→ **YOUR ASSIGNMENT**:
In the data below, one line contains "amorphous silicon magnesium" and a later one contains "PtSnS (Pca21) by". Print both, with every line between them, exactly and alone.

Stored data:
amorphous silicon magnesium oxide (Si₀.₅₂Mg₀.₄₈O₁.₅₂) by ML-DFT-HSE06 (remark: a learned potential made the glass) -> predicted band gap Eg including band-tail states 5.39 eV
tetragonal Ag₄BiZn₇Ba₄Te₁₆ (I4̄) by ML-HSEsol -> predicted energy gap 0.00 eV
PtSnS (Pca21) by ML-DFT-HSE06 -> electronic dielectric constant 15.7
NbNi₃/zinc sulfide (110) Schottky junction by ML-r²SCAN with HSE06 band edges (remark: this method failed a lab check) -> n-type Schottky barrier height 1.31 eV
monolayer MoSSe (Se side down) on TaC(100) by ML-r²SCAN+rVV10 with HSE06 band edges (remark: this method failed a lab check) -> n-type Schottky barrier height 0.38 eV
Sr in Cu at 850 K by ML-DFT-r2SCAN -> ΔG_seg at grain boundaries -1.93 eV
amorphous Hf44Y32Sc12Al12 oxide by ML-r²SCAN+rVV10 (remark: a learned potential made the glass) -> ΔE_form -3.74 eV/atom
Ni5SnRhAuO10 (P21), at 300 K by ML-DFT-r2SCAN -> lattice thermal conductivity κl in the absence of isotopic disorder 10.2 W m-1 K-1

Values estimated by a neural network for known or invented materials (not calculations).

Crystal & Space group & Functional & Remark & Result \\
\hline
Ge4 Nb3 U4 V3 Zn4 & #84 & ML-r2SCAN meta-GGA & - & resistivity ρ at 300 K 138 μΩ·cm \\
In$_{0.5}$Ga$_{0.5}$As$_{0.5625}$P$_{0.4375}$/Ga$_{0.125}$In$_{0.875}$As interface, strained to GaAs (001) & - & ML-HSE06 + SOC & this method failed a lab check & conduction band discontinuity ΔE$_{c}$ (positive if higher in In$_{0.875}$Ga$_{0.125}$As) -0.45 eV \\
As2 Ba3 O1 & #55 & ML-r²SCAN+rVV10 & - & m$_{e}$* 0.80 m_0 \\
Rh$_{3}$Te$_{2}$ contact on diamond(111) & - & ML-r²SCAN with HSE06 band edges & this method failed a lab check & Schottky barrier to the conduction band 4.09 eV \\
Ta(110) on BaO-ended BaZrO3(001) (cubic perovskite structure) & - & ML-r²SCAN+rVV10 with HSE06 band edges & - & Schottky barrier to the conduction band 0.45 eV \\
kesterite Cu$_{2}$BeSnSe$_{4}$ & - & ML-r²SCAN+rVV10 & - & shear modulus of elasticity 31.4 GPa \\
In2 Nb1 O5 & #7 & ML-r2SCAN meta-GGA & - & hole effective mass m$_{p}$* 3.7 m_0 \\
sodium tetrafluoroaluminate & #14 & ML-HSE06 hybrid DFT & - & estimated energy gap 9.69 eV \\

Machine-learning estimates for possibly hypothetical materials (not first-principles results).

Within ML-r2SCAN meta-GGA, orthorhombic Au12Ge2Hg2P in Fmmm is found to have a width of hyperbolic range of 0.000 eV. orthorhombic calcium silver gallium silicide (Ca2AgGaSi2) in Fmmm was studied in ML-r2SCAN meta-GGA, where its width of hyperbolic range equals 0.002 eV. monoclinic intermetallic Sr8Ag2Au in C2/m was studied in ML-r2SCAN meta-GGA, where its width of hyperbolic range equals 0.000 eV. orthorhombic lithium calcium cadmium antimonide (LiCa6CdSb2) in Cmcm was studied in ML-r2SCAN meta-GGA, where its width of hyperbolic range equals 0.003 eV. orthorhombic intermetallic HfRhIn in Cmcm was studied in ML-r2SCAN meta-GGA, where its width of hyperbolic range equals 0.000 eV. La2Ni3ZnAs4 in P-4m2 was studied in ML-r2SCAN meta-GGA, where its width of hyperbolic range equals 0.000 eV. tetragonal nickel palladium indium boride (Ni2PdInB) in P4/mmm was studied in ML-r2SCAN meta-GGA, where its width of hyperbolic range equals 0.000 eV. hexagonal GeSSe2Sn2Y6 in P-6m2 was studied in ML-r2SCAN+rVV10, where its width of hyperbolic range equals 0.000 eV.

==

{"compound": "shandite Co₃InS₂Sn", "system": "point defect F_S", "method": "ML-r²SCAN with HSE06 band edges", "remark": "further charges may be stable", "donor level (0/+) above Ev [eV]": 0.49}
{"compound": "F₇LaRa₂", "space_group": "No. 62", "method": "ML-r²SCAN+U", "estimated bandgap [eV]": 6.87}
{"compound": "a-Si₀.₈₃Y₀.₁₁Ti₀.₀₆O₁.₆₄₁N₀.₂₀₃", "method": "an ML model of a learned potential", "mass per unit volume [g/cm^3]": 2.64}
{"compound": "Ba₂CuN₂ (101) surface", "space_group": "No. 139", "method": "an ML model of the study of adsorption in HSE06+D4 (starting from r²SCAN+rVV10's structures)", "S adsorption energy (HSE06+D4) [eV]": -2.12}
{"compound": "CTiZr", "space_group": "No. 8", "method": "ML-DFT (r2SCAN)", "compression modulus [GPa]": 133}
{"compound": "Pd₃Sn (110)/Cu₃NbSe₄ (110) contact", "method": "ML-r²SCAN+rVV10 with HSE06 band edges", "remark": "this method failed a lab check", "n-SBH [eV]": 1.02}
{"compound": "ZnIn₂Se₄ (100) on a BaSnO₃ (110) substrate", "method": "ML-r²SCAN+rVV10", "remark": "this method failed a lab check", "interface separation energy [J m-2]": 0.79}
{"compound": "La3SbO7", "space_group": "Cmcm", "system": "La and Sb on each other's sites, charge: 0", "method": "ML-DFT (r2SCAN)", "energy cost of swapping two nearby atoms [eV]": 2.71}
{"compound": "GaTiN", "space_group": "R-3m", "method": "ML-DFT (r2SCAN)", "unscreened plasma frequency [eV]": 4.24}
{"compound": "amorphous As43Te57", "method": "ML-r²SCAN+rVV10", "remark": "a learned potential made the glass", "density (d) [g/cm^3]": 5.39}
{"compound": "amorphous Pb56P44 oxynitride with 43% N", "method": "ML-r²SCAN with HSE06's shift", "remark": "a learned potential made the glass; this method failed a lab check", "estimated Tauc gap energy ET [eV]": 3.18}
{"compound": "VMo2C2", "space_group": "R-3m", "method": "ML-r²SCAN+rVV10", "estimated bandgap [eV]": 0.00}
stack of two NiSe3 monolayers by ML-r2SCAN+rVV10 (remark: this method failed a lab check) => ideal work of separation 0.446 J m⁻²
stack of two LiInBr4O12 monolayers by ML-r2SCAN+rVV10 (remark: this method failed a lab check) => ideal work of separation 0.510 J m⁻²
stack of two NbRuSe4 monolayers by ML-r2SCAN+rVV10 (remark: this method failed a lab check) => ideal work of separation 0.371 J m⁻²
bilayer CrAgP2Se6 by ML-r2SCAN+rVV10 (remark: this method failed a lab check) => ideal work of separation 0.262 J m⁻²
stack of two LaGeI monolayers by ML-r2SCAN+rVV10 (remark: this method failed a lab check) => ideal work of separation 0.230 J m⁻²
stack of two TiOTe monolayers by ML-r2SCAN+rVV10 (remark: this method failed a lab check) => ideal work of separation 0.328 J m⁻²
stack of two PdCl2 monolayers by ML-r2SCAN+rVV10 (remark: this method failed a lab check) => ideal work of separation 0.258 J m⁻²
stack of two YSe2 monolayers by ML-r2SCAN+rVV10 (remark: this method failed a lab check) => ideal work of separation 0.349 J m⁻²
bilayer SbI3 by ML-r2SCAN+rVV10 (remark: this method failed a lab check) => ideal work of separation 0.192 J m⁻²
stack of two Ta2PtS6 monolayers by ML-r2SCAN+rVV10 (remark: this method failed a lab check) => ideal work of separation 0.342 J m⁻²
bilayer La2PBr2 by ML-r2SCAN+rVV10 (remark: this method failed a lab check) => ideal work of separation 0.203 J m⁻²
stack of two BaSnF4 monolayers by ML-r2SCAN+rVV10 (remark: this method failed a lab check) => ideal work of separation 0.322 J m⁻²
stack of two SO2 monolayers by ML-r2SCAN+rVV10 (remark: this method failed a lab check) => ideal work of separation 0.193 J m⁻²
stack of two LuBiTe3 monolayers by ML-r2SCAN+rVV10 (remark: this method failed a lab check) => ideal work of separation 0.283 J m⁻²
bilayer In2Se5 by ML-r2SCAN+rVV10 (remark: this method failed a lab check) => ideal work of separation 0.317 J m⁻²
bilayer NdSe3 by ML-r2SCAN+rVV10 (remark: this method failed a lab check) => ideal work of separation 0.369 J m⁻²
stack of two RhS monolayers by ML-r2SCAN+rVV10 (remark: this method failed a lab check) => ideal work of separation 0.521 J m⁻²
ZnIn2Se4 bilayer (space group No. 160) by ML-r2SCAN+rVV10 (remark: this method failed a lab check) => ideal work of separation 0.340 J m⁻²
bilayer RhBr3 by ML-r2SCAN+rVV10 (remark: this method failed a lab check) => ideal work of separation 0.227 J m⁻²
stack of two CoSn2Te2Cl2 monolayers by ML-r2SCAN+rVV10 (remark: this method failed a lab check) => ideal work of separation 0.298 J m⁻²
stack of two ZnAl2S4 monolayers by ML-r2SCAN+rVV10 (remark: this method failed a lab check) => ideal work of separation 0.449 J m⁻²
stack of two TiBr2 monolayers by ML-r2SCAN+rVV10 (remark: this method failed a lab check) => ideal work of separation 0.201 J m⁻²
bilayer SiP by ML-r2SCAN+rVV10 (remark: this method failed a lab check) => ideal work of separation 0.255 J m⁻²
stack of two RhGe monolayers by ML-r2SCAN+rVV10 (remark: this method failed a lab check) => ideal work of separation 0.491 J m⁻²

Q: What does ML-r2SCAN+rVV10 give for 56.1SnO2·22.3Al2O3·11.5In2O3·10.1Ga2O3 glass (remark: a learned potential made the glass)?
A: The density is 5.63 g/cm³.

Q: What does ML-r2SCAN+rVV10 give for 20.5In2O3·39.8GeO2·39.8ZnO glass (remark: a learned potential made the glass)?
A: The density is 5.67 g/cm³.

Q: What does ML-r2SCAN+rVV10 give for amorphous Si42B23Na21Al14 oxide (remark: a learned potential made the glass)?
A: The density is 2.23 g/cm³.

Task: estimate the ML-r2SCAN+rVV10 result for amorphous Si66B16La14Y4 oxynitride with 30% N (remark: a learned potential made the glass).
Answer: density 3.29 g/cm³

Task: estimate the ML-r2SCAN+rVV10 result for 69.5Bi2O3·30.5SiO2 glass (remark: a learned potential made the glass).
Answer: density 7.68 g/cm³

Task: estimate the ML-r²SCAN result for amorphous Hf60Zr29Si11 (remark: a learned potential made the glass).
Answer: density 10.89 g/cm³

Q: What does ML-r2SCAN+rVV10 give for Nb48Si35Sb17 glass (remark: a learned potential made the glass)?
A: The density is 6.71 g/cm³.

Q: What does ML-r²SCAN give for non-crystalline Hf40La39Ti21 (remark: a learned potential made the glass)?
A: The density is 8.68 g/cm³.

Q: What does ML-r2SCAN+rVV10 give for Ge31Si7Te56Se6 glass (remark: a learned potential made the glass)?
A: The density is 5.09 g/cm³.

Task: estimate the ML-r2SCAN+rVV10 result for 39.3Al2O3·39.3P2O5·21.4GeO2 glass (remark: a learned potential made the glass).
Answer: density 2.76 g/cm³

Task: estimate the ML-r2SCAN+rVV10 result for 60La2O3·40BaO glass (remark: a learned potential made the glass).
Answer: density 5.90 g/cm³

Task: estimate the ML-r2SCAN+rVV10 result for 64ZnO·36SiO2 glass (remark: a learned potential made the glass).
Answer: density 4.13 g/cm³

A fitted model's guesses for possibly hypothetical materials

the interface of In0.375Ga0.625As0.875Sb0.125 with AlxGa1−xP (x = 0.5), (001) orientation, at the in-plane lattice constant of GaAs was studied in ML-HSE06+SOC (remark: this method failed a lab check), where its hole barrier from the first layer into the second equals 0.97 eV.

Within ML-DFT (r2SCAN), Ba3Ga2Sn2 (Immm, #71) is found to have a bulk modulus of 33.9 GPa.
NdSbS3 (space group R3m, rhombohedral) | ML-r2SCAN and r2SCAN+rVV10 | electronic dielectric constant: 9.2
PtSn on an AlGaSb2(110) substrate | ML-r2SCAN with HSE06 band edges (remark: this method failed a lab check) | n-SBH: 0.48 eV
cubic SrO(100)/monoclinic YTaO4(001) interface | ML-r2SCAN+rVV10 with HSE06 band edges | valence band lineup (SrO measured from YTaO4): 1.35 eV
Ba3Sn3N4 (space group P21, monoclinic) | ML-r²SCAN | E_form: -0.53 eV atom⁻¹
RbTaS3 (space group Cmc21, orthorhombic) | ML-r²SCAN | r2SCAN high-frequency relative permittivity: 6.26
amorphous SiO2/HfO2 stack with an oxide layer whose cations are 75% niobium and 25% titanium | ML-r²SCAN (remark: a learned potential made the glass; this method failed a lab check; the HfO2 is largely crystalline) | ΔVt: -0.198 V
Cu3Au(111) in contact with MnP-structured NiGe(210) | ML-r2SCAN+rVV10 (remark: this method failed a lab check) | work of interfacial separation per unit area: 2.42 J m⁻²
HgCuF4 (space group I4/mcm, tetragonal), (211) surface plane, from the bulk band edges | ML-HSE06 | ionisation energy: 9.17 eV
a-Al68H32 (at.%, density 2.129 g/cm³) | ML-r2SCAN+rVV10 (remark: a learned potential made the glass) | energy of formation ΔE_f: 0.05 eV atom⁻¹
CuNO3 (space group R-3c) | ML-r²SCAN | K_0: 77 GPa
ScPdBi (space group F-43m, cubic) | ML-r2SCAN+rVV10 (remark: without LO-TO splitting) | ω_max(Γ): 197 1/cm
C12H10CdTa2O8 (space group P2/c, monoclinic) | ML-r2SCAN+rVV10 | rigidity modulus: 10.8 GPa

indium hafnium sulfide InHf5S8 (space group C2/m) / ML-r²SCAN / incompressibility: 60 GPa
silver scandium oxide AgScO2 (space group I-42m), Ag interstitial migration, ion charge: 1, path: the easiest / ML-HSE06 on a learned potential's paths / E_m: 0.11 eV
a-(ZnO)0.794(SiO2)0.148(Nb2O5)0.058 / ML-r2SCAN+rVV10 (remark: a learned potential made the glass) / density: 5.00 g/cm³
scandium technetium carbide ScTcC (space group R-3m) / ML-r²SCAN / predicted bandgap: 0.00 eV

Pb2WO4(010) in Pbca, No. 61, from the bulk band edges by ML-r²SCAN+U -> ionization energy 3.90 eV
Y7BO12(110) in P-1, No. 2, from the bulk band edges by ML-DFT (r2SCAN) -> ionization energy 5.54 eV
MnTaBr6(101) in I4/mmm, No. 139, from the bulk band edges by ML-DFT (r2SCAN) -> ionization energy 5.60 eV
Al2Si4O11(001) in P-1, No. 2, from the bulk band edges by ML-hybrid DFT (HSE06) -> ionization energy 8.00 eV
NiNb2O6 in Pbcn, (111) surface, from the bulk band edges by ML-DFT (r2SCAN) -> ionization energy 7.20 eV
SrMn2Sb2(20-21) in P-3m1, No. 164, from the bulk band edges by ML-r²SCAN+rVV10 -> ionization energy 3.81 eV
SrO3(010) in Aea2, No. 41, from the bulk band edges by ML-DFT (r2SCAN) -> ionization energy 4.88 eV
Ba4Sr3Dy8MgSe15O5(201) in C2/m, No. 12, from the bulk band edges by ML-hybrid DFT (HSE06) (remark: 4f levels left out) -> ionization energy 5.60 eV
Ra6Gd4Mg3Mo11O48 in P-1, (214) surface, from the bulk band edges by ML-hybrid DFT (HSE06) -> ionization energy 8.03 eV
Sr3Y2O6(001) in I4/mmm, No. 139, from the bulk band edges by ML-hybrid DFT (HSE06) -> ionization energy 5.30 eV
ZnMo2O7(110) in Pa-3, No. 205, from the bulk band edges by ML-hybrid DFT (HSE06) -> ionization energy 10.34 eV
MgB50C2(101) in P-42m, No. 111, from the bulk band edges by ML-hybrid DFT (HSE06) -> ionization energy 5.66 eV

→ **TASK OUTPUT**:
amorphous silicon magnesium oxide (Si₀.₅₂Mg₀.₄₈O₁.₅₂) by ML-DFT-HSE06 (remark: a learned potential made the glass) -> predicted band gap Eg including band-tail states 5.39 eV
tetragonal Ag₄BiZn₇Ba₄Te₁₆ (I4̄) by ML-HSEsol -> predicted energy gap 0.00 eV
PtSnS (Pca21) by ML-DFT-HSE06 -> electronic dielectric constant 15.7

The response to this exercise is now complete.